> WHAT THE EXERCISE ASKS: A verbatim reproduction of the lines below, from the line containing "Ta 3.116 6.133 8.141" through the line containing "Ta -5.313 9.862 11.897", both ends included, is the whole required output.
[THE DATA — start]
Relaxed structures: P-3m1 Ta2C(10-10) on Cm B4C(010)

8 cells of Ta2C(10-10) on 3 of B4C(010), with [0001] along [102]; the film is strained by −0.8% and −4.6% in the plane and +1.9% along its normal. The learned potential PET-MAD placed the film on the substrate, for up to three pairs of terminations. DFT then relaxed up to 6 Å on each side of the interface, with the rest of the substrate held and the rest of the film rigid, and the same atoms of each slab alone.

The strained slab of P-3m1 Ta2C(10-10) alone (40 C and 80 Ta atoms), relaxed in r2SCAN+rVV10:
120
Lattice="5.8719 7.6664 0 -9.252 7.6664 0 0 0 25.6" pbc="T T F"
Ta 1.816 4.193 6.592
Ta -0.498 6.109 6.592
Ta -2.81 8.026 6.592
Ta 4.745 8.03 6.591
Ta -5.123 9.942 6.592
Ta 2.432 9.946 6.591
Ta 0.119 11.863 6.591
Ta -2.194 13.78 6.591
C -0.174 4.179 7.226
C -2.487 6.095 7.226
C -4.8 8.012 7.226
C 2.756 8.016 7.226
C -7.113 9.928 7.226
C 0.443 9.932 7.226
C -1.87 11.849 7.226
C -4.183 13.766 7.226
Ta 0.184 2.296 8.141
Ta -2.129 4.212 8.141
Ta -4.442 6.129 8.141
Ta 3.116 6.133 8.141
Ta -6.755 8.046 8.141
Ta 0.802 8.05 8.141
Ta -1.51 9.966 8.141
Ta -3.823 11.883 8.141
Ta 0.556 5.116 9.194
Ta -1.757 7.032 9.194
Ta -4.07 8.949 9.194
Ta 3.49 8.95 9.193
Ta -6.383 10.866 9.194
Ta 1.177 10.867 9.193
Ta -1.136 12.784 9.193
Ta -3.449 14.7 9.194
C 0.892 3.167 10.047
C -1.421 5.083 10.047
C -3.734 7 10.047
C 3.827 7.002 10.047
C -6.047 8.917 10.047
C 1.514 8.918 10.047
C -0.799 10.835 10.047
C -3.112 12.752 10.047
Ta -1.065 3.164 10.925
Ta -3.378 5.08 10.925
Ta -5.691 6.997 10.925
Ta 1.869 6.998 10.925
Ta -8.004 8.914 10.925
Ta -0.444 8.915 10.925
Ta -2.757 10.831 10.925
Ta -5.07 12.748 10.925
Ta 1.626 4.113 11.897
Ta -0.687 6.029 11.897
Ta -3 7.946 11.897
Ta 4.562 7.946 11.897
Ta -5.313 9.862 11.897
Ta 2.249 9.862 11.897
Ta -0.064 11.779 11.897
Ta -2.377 13.696 11.897
C -0.314 4.114 12.8
C -2.627 6.031 12.8
C -4.94 7.947 12.8
C 2.622 7.947 12.8
C -7.253 9.864 12.8
C 0.309 9.864 12.8
C -2.004 11.781 12.8
C -4.317 13.697 12.8
Ta 0.058 2.199 13.705
Ta -2.255 4.115 13.705
Ta -4.568 6.032 13.705
Ta 2.994 6.032 13.705
Ta -6.881 7.948 13.705
Ta 0.681 7.948 13.705
Ta -1.632 9.865 13.705
Ta -3.945 11.782 13.705
Ta 0.455 5.068 14.661
Ta -1.858 6.984 14.661
Ta -4.171 8.901 14.661
Ta 3.391 8.901 14.661
Ta -6.484 10.818 14.661
Ta 1.078 10.818 14.661
Ta -1.235 12.734 14.661
Ta -3.548 14.651 14.661
C 0.819 3.159 15.563
C -1.494 5.076 15.563
C -3.807 6.992 15.563
C 3.755 6.992 15.563
C -6.12 8.909 15.563
C 1.442 8.909 15.563
C -0.871 10.825 15.563
C -3.184 12.742 15.563
Ta -1.155 3.125 16.381
Ta -3.468 5.041 16.381
Ta -5.781 6.958 16.381
Ta 1.781 6.958 16.381
Ta -8.094 8.875 16.381
Ta -0.532 8.875 16.381
Ta -2.845 10.791 16.381
Ta -5.158 12.708 16.381
Ta 1.538 4.05 17.443
Ta -0.775 5.967 17.443
Ta -3.088 7.883 17.443
Ta 4.474 7.883 17.443
Ta -5.401 9.8 17.443
Ta 2.161 9.8 17.443
Ta -0.152 11.717 17.443
Ta -2.465 13.633 17.443
C -0.438 4.05 18.345
C -2.751 5.967 18.345
C -5.064 7.883 18.345
C 2.498 7.883 18.345
C -7.377 9.8 18.345
C 0.185 9.8 18.345
C -2.128 11.716 18.345
C -4.441 13.633 18.345
Ta -0.075 2.148 18.988
Ta -2.387 4.064 18.988
Ta -4.7 5.981 18.988
Ta 2.861 5.981 18.988
Ta -7.013 7.898 18.988
Ta 0.548 7.898 18.988
Ta -1.764 9.814 18.988
Ta -4.077 11.731 18.988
[THE DATA — finish]
> THE COMPLETED TASK:
Ta 3.116 6.133 8.141
Ta -6.755 8.046 8.141
Ta 0.802 8.05 8.141
Ta -1.51 9.966 8.141
Ta -3.823 11.883 8.141
Ta 0.556 5.116 9.194
Ta -1.757 7.032 9.194
Ta -4.07 8.949 9.194
Ta 3.49 8.95 9.193
Ta -6.383 10.866 9.194
Ta 1.177 10.867 9.193
Ta -1.136 12.784 9.193
Ta -3.449 14.7 9.194
C 0.892 3.167 10.047
C -1.421 5.083 10.047
C -3.734 7 10.047
C 3.827 7.002 10.047
C -6.047 8.917 10.047
C 1.514 8.918 10.047
C -0.799 10.835 10.047
C -3.112 12.752 10.047
Ta -1.065 3.164 10.925
Ta -3.378 5.08 10.925
Ta -5.691 6.997 10.925
Ta 1.869 6.998 10.925
Ta -8.004 8.914 10.925
Ta -0.444 8.915 10.925
Ta -2.757 10.831 10.925
Ta -5.07 12.748 10.925
Ta 1.626 4.113 11.897
Ta -0.687 6.029 11.897
Ta -3 7.946 11.897
Ta 4.562 7.946 11.897
Ta -5.313 9.862 11.897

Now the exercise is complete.